* _Exercise brief_: Copy out all the data, word for word.

* _Records shown_:
ML estimates for materials that may not exist (not calculations).

Ag<sub>10</sub>Al<sub>2</sub>Co<sub>5</sub>Ir<sub>3</sub>Sc<sub>4</sub> in Pm / ML-DFT (r2SCAN) / DOS at E<sub>F</sub> with SOC 0.408 per eV per atom
AlO<sub>4</sub>Ta in P2/c / ML-DFT (r2SCAN) / vibrational Helmholtz free energy at 600 K -9 meV/atom
Cu3Zn(OH)6F2 in R-3m, at 300 K / ML-DFT (r2SCAN) / anharmonic phonon line width in % of frequency (heat-capacity-weighted average) 3.92
Cl<sub>6</sub>KLiTe in P312 / ML-r2SCAN + SOC / spin-orbit-induced spin splitting in the valence band 14.73 meV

* _Response area_:
ML estimates for materials that may not exist (not calculations).

Ag<sub>10</sub>Al<sub>2</sub>Co<sub>5</sub>Ir<sub>3</sub>Sc<sub>4</sub> in Pm / ML-DFT (r2SCAN) / DOS at E<sub>F</sub> with SOC 0.408 per eV per atom
AlO<sub>4</sub>Ta in P2/c / ML-DFT (r2SCAN) / vibrational Helmholtz free energy at 600 K -9 meV/atom
Cu3Zn(OH)6F2 in R-3m, at 300 K / ML-DFT (r2SCAN) / anharmonic phonon line width in % of frequency (heat-capacity-weighted average) 3.92
Cl<sub>6</sub>KLiTe in P312 / ML-r2SCAN + SOC / spin-orbit-induced spin splitting in the valence band 14.73 meV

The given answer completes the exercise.